**What to produce**
From the entries that follow, copy exactly the lines beginning at the line holding "According to WC, rhombohedral" and continuing through the line holding "At the PBE+SOC".

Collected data
########

Simulation summary

According to PW91, YScTa2Ga4As4 (C222) (-1% uniaxial strain along [100]) has an average DOS within approximately ±0.4 eV of the Fermi level of 0.429 states/eV per atom.
At the RPBE level, monoclinic Pt2Ni6GeSi7 (No. 6) (at 10 GPa) shows an average DOS within approximately ±0.4 eV of the Fermi level of 0.281 states/eV per atom.
At the DFT (r2SCAN) level, CuIn5O8 (F-43m) (+0.5% uniaxial strain along [001]) shows an average DOS within approximately ±0.4 eV of the Fermi level of 0.205 states/eV per atom, an elastic strain energy of 0.093 meV/atom and an axial stress under uniaxial loading (tensile positive) of 0.492 GPa.
According to WC, rhombohedral Ti3Ta2Nb2N7 (No. 160) has an average DOS within approximately ±0.4 eV of the Fermi level of 0.433 states/eV per atom.
At the PBE+SOC level, rhombohedral antimony (remark: doubtful) shows an average DOS within approximately ±0.4 eV of the Fermi level of 0.164 states/eV per atom.
At the optB88-vdW level, monoclinic Ta3NbTi2C6 (No. 5) (at 10 GPa) shows an average DOS within approximately ±0.4 eV of the Fermi level of 0.308 states/eV per atom.
According to DFT (PBE), monoclinic HfZr5N6 (No. 8) has an average DOS within approximately ±0.4 eV of the Fermi level of 0.259 states/eV per atom.
According to SCAN, trigonal HfMo2N3 (No. 164) has an average DOS within approximately ±0.4 eV of the Fermi level of 0.353 states/eV per atom.
According to DFT (LDA), trigonal CrMoN2 (No. 156) (-3% uniaxial strain along [1-100], other dimensions held) has an average DOS within approximately ±0.4 eV of the Fermi level of 0.536 states/eV per atom.
According to DFT (PBE), trigonal Pb2Ge5Si5 (No. 156) has an average DOS within approximately ±0.4 eV of the Fermi level of 0.106 states/eV per atom.
According to DFT (PBE), PtS2 (Pa-3) has an average DOS within approximately ±0.4 eV of the Fermi level of 0.643 states/eV per atom.
According to DFT (PBEsol), rhombohedral HfTa2WC4 (No. 160) (-2% biaxial strain in the (0001) plane) has an average DOS within approximately ±0.4 eV of the Fermi level of 0.299 states/eV per atom, an elastic strain energy of 18.60 meV/atom and a direction-averaged in-plane stress σ_ip (positive for tension) of -13.64 GPa.
At the DFT (PBEsol) level, orthorhombic LiTiWO5 (No. 38) (-0.75% uniaxial strain along [001]) (remark: doubtful) shows an average DOS within approximately ±0.4 eV of the Fermi level of 0.302 states/eV per atom.
At the rev-vdW-DF2 level, trigonal SnCSi2Te8 (No. 156) shows an average DOS within approximately ±0.4 eV of the Fermi level of 0.780 states/eV per atom.
According to rSCAN, Ba2Ti2Fe2As4O (I4/mmm) (+2.4% biaxial strain in the (001) plane) (remark: doubtful) has an average DOS within approximately ±0.4 eV of the Fermi level of 0.636 states/eV per atom.
According to DFT (PBEsol), hexagonal RbAg4In6 (No. 187) (at 8 GPa) has an average DOS within approximately ±0.4 eV of the Fermi level of 0.295 states/eV per atom.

########

**Result below**
According to WC, rhombohedral Ti3Ta2Nb2N7 (No. 160) has an average DOS within approximately ±0.4 eV of the Fermi level of 0.433 states/eV per atom.
At the PBE+SOC level, rhombohedral antimony (remark: doubtful) shows an average DOS within approximately ±0.4 eV of the Fermi level of 0.164 states/eV per atom.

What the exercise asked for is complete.